### REQUIRED ACTION
Go through the records, and copy each line in which the string "stress" is present.

Collected data
BEGIN
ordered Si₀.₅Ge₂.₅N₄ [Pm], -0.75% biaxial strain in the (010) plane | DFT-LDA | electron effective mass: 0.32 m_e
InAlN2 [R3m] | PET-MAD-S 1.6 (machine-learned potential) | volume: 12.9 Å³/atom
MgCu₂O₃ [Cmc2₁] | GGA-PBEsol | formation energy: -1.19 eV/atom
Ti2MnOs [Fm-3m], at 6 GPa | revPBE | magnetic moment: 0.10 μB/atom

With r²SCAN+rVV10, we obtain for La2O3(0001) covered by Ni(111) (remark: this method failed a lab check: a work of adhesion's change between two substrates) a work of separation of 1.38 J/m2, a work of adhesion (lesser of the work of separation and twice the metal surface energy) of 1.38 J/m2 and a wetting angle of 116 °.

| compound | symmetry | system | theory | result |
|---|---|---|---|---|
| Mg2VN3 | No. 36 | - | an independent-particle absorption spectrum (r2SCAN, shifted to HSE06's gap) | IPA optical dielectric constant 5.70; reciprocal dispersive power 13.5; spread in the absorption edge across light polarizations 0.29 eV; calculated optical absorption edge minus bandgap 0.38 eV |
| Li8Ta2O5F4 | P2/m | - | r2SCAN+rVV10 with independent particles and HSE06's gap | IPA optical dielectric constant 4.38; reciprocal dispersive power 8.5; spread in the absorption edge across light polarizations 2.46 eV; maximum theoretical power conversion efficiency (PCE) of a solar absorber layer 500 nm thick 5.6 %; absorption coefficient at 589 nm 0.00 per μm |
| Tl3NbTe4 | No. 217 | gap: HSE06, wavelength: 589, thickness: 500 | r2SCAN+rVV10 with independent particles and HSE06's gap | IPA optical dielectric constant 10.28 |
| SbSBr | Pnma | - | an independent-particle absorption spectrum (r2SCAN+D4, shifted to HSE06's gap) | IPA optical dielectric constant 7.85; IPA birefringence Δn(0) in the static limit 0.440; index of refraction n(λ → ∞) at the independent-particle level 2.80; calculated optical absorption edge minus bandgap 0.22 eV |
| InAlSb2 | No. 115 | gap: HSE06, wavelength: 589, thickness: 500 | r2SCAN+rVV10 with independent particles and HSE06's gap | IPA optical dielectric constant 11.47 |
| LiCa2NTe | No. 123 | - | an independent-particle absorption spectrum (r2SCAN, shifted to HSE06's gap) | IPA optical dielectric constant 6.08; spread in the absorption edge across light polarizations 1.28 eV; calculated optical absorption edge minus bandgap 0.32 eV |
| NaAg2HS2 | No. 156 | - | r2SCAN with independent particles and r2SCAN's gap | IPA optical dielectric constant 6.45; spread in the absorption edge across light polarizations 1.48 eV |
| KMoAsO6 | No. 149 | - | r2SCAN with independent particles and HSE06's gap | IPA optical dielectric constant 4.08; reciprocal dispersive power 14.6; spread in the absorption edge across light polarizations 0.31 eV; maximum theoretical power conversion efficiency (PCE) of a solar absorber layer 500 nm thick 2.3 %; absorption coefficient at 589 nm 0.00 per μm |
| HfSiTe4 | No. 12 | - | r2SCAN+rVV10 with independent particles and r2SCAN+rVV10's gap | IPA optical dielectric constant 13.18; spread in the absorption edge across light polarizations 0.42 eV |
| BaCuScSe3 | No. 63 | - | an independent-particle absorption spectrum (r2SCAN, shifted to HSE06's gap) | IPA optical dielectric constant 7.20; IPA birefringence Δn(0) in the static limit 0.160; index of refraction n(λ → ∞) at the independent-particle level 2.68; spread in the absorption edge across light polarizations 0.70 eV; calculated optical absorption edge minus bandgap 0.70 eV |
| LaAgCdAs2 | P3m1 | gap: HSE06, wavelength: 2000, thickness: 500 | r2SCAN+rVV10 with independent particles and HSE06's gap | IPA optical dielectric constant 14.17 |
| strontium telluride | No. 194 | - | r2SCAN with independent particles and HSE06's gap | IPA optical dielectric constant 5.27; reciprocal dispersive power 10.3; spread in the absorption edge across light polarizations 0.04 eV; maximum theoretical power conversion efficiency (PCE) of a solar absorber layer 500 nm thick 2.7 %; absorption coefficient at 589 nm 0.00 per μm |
END
BEGIN
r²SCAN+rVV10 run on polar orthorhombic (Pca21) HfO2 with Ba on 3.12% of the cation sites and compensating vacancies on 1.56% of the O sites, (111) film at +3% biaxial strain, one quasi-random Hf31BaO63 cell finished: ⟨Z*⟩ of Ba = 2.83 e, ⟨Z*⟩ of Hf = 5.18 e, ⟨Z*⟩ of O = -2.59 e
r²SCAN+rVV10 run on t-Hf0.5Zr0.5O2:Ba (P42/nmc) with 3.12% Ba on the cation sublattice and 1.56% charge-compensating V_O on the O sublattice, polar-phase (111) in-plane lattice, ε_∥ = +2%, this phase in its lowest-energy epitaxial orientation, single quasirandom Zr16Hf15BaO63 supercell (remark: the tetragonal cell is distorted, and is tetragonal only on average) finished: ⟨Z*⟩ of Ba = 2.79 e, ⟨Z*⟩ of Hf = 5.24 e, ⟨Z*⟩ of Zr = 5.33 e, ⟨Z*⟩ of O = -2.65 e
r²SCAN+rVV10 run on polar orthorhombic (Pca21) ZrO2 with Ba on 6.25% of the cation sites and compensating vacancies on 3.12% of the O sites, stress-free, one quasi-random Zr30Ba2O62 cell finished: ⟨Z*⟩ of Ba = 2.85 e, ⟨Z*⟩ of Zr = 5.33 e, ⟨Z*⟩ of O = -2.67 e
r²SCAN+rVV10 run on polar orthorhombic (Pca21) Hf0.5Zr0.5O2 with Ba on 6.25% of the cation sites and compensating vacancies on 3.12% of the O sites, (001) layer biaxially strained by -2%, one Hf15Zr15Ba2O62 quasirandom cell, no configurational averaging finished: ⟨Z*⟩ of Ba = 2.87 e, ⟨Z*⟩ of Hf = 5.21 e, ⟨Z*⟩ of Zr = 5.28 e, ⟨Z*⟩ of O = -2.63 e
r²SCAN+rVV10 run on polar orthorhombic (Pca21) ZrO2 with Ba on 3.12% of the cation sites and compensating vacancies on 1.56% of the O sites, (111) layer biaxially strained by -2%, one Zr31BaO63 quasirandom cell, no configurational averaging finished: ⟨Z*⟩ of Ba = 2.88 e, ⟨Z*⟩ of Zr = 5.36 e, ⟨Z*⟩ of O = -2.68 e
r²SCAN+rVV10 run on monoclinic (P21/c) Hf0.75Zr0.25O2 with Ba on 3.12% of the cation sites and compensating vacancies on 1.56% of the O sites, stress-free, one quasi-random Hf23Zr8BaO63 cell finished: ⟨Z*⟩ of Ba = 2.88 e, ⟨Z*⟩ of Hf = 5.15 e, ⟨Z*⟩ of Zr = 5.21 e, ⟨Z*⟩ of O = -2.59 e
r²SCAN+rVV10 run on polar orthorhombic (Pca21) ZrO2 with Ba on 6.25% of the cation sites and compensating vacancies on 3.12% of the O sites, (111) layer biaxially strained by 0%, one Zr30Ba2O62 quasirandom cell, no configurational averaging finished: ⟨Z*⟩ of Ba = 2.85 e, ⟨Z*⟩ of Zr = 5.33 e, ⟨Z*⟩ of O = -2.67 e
END
### RESULT OF THIS EXERCISE
r²SCAN+rVV10 run on polar orthorhombic (Pca21) ZrO2 with Ba on 6.25% of the cation sites and compensating vacancies on 3.12% of the O sites, stress-free, one quasi-random Zr30Ba2O62 cell finished: ⟨Z*⟩ of Ba = 2.85 e, ⟨Z*⟩ of Zr = 5.33 e, ⟨Z*⟩ of O = -2.67 e
r²SCAN+rVV10 run on monoclinic (P21/c) Hf0.75Zr0.25O2 with Ba on 3.12% of the cation sites and compensating vacancies on 1.56% of the O sites, stress-free, one quasi-random Hf23Zr8BaO63 cell finished: ⟨Z*⟩ of Ba = 2.88 e, ⟨Z*⟩ of Hf = 5.15 e, ⟨Z*⟩ of Zr = 5.21 e, ⟨Z*⟩ of O = -2.59 e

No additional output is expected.